* Goal of the exercise *
State how many lines in the listing include the word "checked", and give no other text.

* Study material *
□ □ □ □

DFT results

We ran r2SCAN+rVV10 on monoclinic SSeSi in P2$_1$/c, No. 14 and found that its DOS effective mass m*$_{DOS}$ (holes) is 8.6 mₑ, its N$_v$ at room temperature is 6.4e+20 per cm³ and its energy offset between the first and second valence bands is 0.00 eV.

When tetragonal Ca$_2$Ge$_3$NiPd$_4$ in P$\bar{4}$m2, No. 115 is calculated with r²SCAN, the magnetization M is 0.0 μB/atom.

We ran r²SCAN on tetragonal Rh$_5$Sc$_4$Zn in P4/mmm, No. 123 and found that its distance between the nearest rhodium and zinc atoms is 2.66 angstrom and its distance between the nearest scandium and rhodium atoms is 2.72 angstrom.

We ran r2SCAN+U on trigonal AmCrO$_6$Te in P$\bar{3}$1c, No. 163 and found that its magnetization M is 0.0 μB/atom.

We ran r2SCAN+rVV10 on monoclinic lithium triflate in P2$_1$/c, No. 14 and found that its m$_e$*[001] is 0.86 mₑ, its electron m* (∥ b) is 1.1 mₑ and its effective electron mass along a* is 3.9 mₑ.

We ran r2SCAN+U shifted to the HSE06 gap on monoclinic GaO$_6$V$_2$ in Cm, No. 8 and found that its RI (long-wavelength limit) is 2.16, its high-frequency dielectric constant is 4.68, its refractive index at a wavelength of 589 nm is 2.24, its static electronic birefringence is 0.146, its refractive-index anisotropy at 589 nm is 0.199 and its photon energy hν at the 1 per micron onset of direct absorption is 1.93 eV.

When MgZrPd2Zn2 in P-3m1 is calculated with r²SCAN, the cell volume per atom is 17 A^3/atom.

We ran r2SCAN+U on trigonal FeO$_6$SbZr in P312, No. 149 and found that its pressure coefficient of the band gap dE_g/dP is -0.3 meV/GPa, its calculated hydrostatic deformation potential of the gap (dE_g/dlnV) is 0.05 eV, its calculated dE_g^dir/d ln V is 0.08 eV, its relative change in magnetic moment per unit volumetric strain, (dM/M)/(dV/V) is 0.04 and its bulk modulus B is 204 GPa.

We ran r²SCAN on NaYbP2S6 in P-1 and found that its ρλ figure of merit along the worst transport axis is 265 ×10⁻¹⁶ Ω m² and its spin polarisation of the current is -85 %.

When VIr6Al5 in Immm is calculated with r²SCAN, the Drude plasma frequency is 2.56 eV, the r.m.s. Fermi speed is 4.75 ×10⁵ m/s, the ρλ is 39.8 ×10⁻¹⁶ Ω m², the minimum plasma frequency is 2.21 eV, the ħω_p (max) is 3.03 eV and the product of bulk resistivity and mean free path (ρ$_{0λ}$) along the optimal axis is 30.3 ×10⁻¹⁶ Ω m².

We ran r2SCAN+U on tetragonal CoF$_8$Fe$_2$ in I$\bar{4}$2m, No. 121 and found that its Néel point is 209 K, its T$_{MF}$ is 302 K, its Curie–Weiss θ is -333 K, its bandwidth of spin-wave excitations is 39 meV, its maximum magnon velocity v$_{max}$ is 13 km/s and its slowest magnon speed is 9.2 km/s.

We ran r²SCAN on rhombohedral NS$_4$Se$_3$Y$_8$ in R$\bar{3}$m, No. 166 and found that its cell volume per atom is 21 A^3/atom.

We ran r²SCAN on orthorhombic Ca$_2$InPd$_2$ in Cmmm, No. 65 and found that its bare conduction-electron plasma energy E$_p$ is 5.37 eV, its lowest principal unscreened plasma frequency is 4.82 eV, its lowest plasmon frequency is 10.24 eV, its plasmonic quality factor −ε$_1$/ε$_2$ at 633 nm is 0.40, its fraction of incident sunlight absorbed by an opaque specimen is 37 % and its T$_{vis}$ of a 10 nm film is 37 %.

We ran HSE06 on rhombohedral Cl$_8$Co$_2$CrTl in R$\bar{3}$, No. 148 and found that its calculated band gap is 2.9 eV.

We ran r2SCAN+U shifted to the HSE06 gap on orthorhombic Cl$_4$Na$_2$V in Cmmm, No. 65 and found that its a-axis refractive index at 589 nm is 1.64, its index of refraction for b-polarized light (589 nm) is 1.66 and its c-axis refractive index at 589 nm is 1.67.

We ran HSE06 on AgCr2S4 in P2/m and found that its calculated band gap is 0.0 eV.

We ran r2SCAN+rVV10 on C24H32FeN8O4 in P-1 and found that its n(N 2p) per atom summed over filled states is 3.3, its centre of gravity of the occupied N 2p states with respect to the top of the valence band is -5.81 eV, its n(H 1s) per atom summed over filled states is 0.7, its centre of gravity of the occupied H 1s states with respect to the top of the valence band is -7.06 eV, its n(Fe 3d) per atom summed over filled states is 6.1 and its centre of gravity of the occupied Fe 3d states with respect to the top of the valence band is -3.07 eV.

We ran r²SCAN on trigonal Ga$_4$La$_3$Si$_6$ in P$\bar{3}$m1, No. 164 and found that its cell volume per atom is 22 A^3/atom.

When rhombohedral CaMg$_3$Zn$_8$ in R3m, No. 160 is calculated with r²SCAN, the average QTAIM atomic volume of Ca is 13.4 Å³, the average QTAIM atomic volume of Mg is 7.1 Å³ and the average QTAIM atomic volume of Zn is 21.1 Å³.

When marinite lithium manganese sulfate is calculated with r2SCAN+U, the average spin moment per Mn atom including induced moments is 5 μB.

When triclinic Ag$_2$AuF$_6$Zn in P$\bar{1}$, No. 2 is calculated with r²SCAN, the mean Bader effective charge Q$_B$ of Ag is 0.78 e, the mean Bader effective charge Q$_B$ of Zn is 1.52 e, the mean Bader effective charge Q$_B$ of Au is 1.10 e and the mean Bader effective charge Q$_B$ of F is -0.70 e.

When K5CoPoO2 in P4/mmm is calculated with HSE06, the calculated band gap is 2.2 eV.

When orthorhombic Ag$_5$AuZn$_6$ in Immm, No. 71 is calculated with r²SCAN, the D(E$_F$) with spin-orbit interaction is 0.22 per eV per atom.

When tetragonal In$_5$MgRh in P4/mmm, No. 123 is calculated with r²SCAN, the DOS(E$_F$) is 0.38 per eV per atom.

First-principles data

## near-interface Si dangling bond with three Si back-bonds at HfO2/Si(001), 0.6 Å into the Si from interface 1, the upper (001) face of Si against HfO2, total charge 0, reaction: Si• + H2 → Si-H + H
HISS results
remark: one path at one site in one model; the released atom ends up bonded, not free; the same calculation in HSE06 missed its lab check
energy of the initial state with respect to the neutral dangling bond plus free H2: 0.31 eV
transition-state energy relative to the isolated neutral dangling bond and gas-phase H2: 1.41 eV
relative energy of the final state (zero: separated neutral dangling bond and H2 gas molecule): 0.65 eV
ΔE of reaction, isolated reactants to isolated products: 1.16 eV

## N dangling bond bonded to two Si, close to the interface of Si3N4 on polar Al0.25Ga0.75N faces, 2.7 Å into the amorphous Si3N4 from interface 1, the metal face, (0001), of Al0.25Ga0.75N against Si3N4, total charge 0, reaction: N• + H2 → N-H + H
r²SCAN+rVV10 results
remark: one path at one site in one model; the released atom ends up bonded, not free; not checked against measurements
energy of the initial state with respect to the neutral dangling bond plus free H2: 0.60 eV
transition-state energy relative to the isolated neutral dangling bond and gas-phase H2: 0.79 eV
relative energy of the final state (zero: separated neutral dangling bond and H2 gas molecule): -0.87 eV
ΔE of reaction, isolated reactants to isolated products: -0.08 eV

## near-interface N dangling bond back-bonded to three Ga atoms in SiO2/GaN(1-100), 0.7 Å into the GaN from interface 2, total charge 0, reaction: N• + H2 → N-H + H
RPBE results
remark: one path at one site in one model; not checked against measurements
energy of the initial state with respect to the neutral dangling bond plus free H2: 0.09 eV
transition-state energy relative to the isolated neutral dangling bond and gas-phase H2: 0.40 eV
relative energy of the final state (zero: separated neutral dangling bond and H2 gas molecule): -0.13 eV
ΔE of reaction, isolated reactants to isolated products: -0.21 eV

## •C≡Si3 defect near the SiO2/4H-SiC(1-100) interface, 0.2 Å into the 4H-SiC from interface 1, total charge 0, reaction: C• + H2 → C-H + H
RPBE results
remark: one path at one site in one model; the same calculation in HSE06 missed its lab check
energy of the initial state with respect to the neutral dangling bond plus free H2: 0.14 eV
transition-state energy relative to the isolated neutral dangling bond and gas-phase H2: 0.75 eV
relative energy of the final state (zero: separated neutral dangling bond and H2 gas molecule): 0.31 eV
ΔE of reaction, isolated reactants to isolated products: 0.22 eV

## Si DB with two Si and one O nearest neighbours near the interface of Si(001)/SiO2/HfO2:La, 0.5 Å into the Si from interface 1, the upper (001) face of Si against SiO2, total charge 0, reaction: Si• + H2 → Si-H + H
HISS results
remark: one path at one site in one model; the released atom ends up bonded, not free; may include a change elsewhere in the stack; the same calculation in HSE06 missed its lab check
energy of the initial state with respect to the neutral dangling bond plus free H2: 0.00 eV
transition-state energy relative to the isolated neutral dangling bond and gas-phase H2: 0.92 eV
ΔE of reaction, isolated reactants to isolated products: 0.82 eV

## Si dangling bond back-bonded to three O atoms near the interface of SiO2 on Si0.75Ge0.25(110) strained to Si, 4.3 Å into the amorphous SiO2 from interface 2, total charge 0, reaction: Si• + H2 → Si-H + H
r²SCAN+rVV10 results
remark: one path at one site in one model; the reactants have a lower arrangement; the same calculation in HSE06 missed its lab check
energy of the initial state with respect to the neutral dangling bond plus free H2: 0.22 eV

## a Si dangling bond (backed by three O) near the interface of SiO2 on Si(111), 4.8 Å into the amorphous SiO2 from interface 2, total charge 0, reaction: Si• + H2 → Si-H + H
HISS results
remark: one path at one site in one model; the same calculation in HSE06 missed its lab check
energy of the initial state with respect to the neutral dangling bond plus free H2: 0.16 eV
transition-state energy relative to the isolated neutral dangling bond and gas-phase H2: 0.54 eV
relative energy of the final state (zero: separated neutral dangling bond and H2 gas molecule): 0.23 eV
ΔE of reaction, isolated reactants to isolated products: 0.19 eV

## near-interface N dangling bond back-bonded to three Ga atoms in Al2O3/GaN(0001), 1.1 Å into the GaN from interface 2, the N face, (000-1), of GaN against Al2O3, total charge 0, reaction: among the atoms of N• + H2, a step that breaks N-H and forms N-H
HISS results
remark: one path at one site in one model; the dangling bond's spin starts on another atom; not checked against measurements
energy of the initial state with respect to the neutral dangling bond plus free H2: 0.25 eV
relative energy of the final state (zero: separated neutral dangling bond and H2 gas molecule): 0.24 eV
ΔE of reaction, isolated reactants to isolated products: -0.31 eV

## Si dangling bond (backed by one Ge, one O and one Si) near the interface of HfO2/SiO2 on Si0.5Ge0.5(001) strained to Si, 0.7 Å into the Si0.5Ge0.5 from interface 1, the upper (001) face of Si0.5Ge0.5 against SiO2, total charge 0, reaction: Si• + H2 → Si-H + H
r²SCAN results
remark: one path at one site in one model; the released atom ends up bonded, not free; the same calculation in HSE06 missed its lab check
energy of the initial state with respect to the neutral dangling bond plus free H2: 0.08 eV
transition-state energy relative to the isolated neutral dangling bond and gas-phase H2: 0.93 eV
relative energy of the final state (zero: separated neutral dangling bond and H2 gas molecule): 0.27 eV
ΔE of reaction, isolated reactants to isolated products: 1.12 eV

## near-interface Ge dangling bond with two Si and one Ge back-bonds at SiO2 on strain-relaxed Si0.5Ge0.5(001), 0.5 Å into the Si0.5Ge0.5 from interface 2, total charge 0, reaction: Ge• + H2 → Ge-H + H
HISS results
remark: one path at one site in one model; the released atom ends up bonded, not free; the same calculation in HSE06 missed its lab check
energy of the initial state with respect to the neutral dangling bond plus free H2: 0.00 eV
transition-state energy relative to the isolated neutral dangling bond and gas-phase H2: 1.39 eV
ΔE of reaction, isolated reactants to isolated products: 1.28 eV

## near-interface Ge dangling bond with three Ge back-bonds at Al2O3/Ge(001), 0.6 Å into the Ge from interface 2, the lower (001) face of Ge against Al2O3, total charge 0, reaction: Ge• + H2 → Ge-H + H
HSE results
remark: one path at one site in one model; the released atom ends up bonded, not free; an end point may not be fully relaxed; not checked against measurements
energy of the initial state with respect to the neutral dangling bond plus free H2: 0.23 eV
transition-state energy relative to the isolated neutral dangling bond and gas-phase H2: 1.65 eV
ΔE of reaction, isolated reactants to isolated products: 1.55 eV

## trivalent silicon defect (neighbors: 2 Ge + 1 O) near the interface of Si-lattice-matched strained Si0.75Ge0.25(001) with a HfO2-on-SiO2 dielectric, 0.4 Å into the Si0.75Ge0.25 from interface 4, the lower (001) face of Si0.75Ge0.25 against SiO2, total charge 0, reaction: Si• + H2 → Si-H + H
r²SCAN results
remark: one path at one site in one model; the released atom ends up bonded, not free; the same calculation in HSE06 missed its lab check
energy of the initial state with respect to the neutral dangling bond plus free H2: -0.18 eV
transition-state energy relative to the isolated neutral dangling bond and gas-phase H2: 0.81 eV
ΔE of reaction, isolated reactants to isolated products: 1.01 eV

□ □ □ □

* Solution below *
4